Problem description:
Copy out exactly the lines below that run from the one holding "Within r²SCAN, PdAgZn14" to the one holding "LaCeH2I4 (space group", keeping both of those lines and no others.

Information shown:

Simulation summary

K2Zn(H2P2O7)2·2H2O (space group P-1) was studied in r²SCAN, where its field gradient Vzz (K) equals -1.84 ×10²¹ V/m², its field gradient's asymmetry (K) equals 0.36, its quadrupole coupling size (K) equals 2.68 MHz, its highest NQR line (K) equals 1.37 MHz, its field gradient Vzz (Zn) equals -0.65 ×10²¹ V/m² and its field gradient's asymmetry (Zn) equals 0.72.
In experiments on MnFeSiO4 (Pnma), the refractive index is 1.84 (olivine, at 589 nm, middle principal value). Within r²SCAN+U shifted to the HSE06 gap, olivine MnFeSiO4 is found to have a refractive index at long wavelengths of 1.82, an electronic permittivity of 3.31, a refractive index at 589 nm of 1.85, a birefringence at long wavelengths of 0.032, a birefringence at 589 nm of 0.033 and a Abbe number of 38.
Ga4SiSe7 (space group Pc, No. 7) was studied in r²SCAN+rVV10 shifted to the HSE06 gap, where its refractive index at long wavelengths equals 2.63, its electronic permittivity equals 6.89, its refractive index at 589 nm equals 2.86, its birefringence at long wavelengths equals 0.101, its birefringence at 589 nm equals 0.147 and its onset of direct absorption at 1 per μm equals 2.60 eV.
Within r²SCAN, PdAgZn14 (space group P4/mmm) is found to have a permittivity at 633 nm (ε1) of -28 and a permittivity at 633 nm (ε2) of 21.
LaCeH2I4 (space group P-6m2, No. 187) was studied in r²SCAN+rVV10, where its energy of formation equals -1.46 eV/atom.
Within HSE06, GaWMoO6 (space group Pc, No. 7) is found to have a sizes of the largest moments within atomic spheres (Mo) of 1.07 μB and a sizes of the largest moments within atomic spheres (W) of 0.43 μB.
Within r²SCAN, stibiopalladinite (Pd5Sb2) is found to have a calculated band gap of 0.00 eV.
Within r²SCAN+rVV10, C12H9EuN2O8 (space group Cc, No. 9) is found to have a nearest neighbours (H–O) of 0.98 Å, a nearest neighbours (H–C) of 1.08 Å, a nearest neighbours (C–O) of 1.25 Å, a nearest neighbours (N–C) of 1.33 Å and a nearest neighbours (Eu–O) of 2.35 Å.
MnV2O4 (space group P2_1/c, No. 14) was studied in HSE06, where its calculated least direct gap equals 2.71 eV.
Within r²SCAN+rVV10, La2ZnTe (space group Cmcm, No. 63) is found to have a states at Fermi level with spin-orbit coupling of 0.65 per eV per atom.
Within r²SCAN, Hf3Pd3Al2 (space group P6_3/mcm, No. 193) is found to have a states at Fermi level with spin-orbit coupling of 0.51 per eV per atom.
Within r²SCAN+U, Ca15NiIr4O24 (space group P2) is found to have a volume of 12.6 Å³/atom.
V7S12 (space group C2/m, No. 12) was studied in r²SCAN+rVV10, where its mean Bader charge (V) equals 1.46 e and its mean Bader charge (S) equals -0.85 e.
CaYIr (space group F-43m) was studied in r²SCAN, where its mean Bader charge (Ca) equals 1.22 e, its mean Bader charge (Y) equals 1.51 e and its mean Bader charge (Ir) equals -2.73 e.
Within r²SCAN, Sc2ZnSi2 (space group P4/mbm, No. 127) is found to have a nearest neighbours (Si–Si) of 2.32 Å, a nearest neighbours (Zn–Si) of 2.58 Å and a nearest neighbours (Sc–Si) of 2.73 Å.
Within r²SCAN+rVV10, La3CoBi (space group Pm-3m, No. 221) is found to have an electrons per atom (filled shells, Bi 6s) of 1.7, a band centre from the Fermi level (filled shells, Bi 6s) of -10.95 eV, an electrons per atom (filled shells, Bi 6p) of 3.7 and a band centre from the Fermi level (filled shells, Bi 6p) of -2.57 eV.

Written solution:
Within r²SCAN, PdAgZn14 (space group P4/mmm) is found to have a permittivity at 633 nm (ε1) of -28 and a permittivity at 633 nm (ε2) of 21.
LaCeH2I4 (space group P-6m2, No. 187) was studied in r²SCAN+rVV10, where its energy of formation equals -1.46 eV/atom.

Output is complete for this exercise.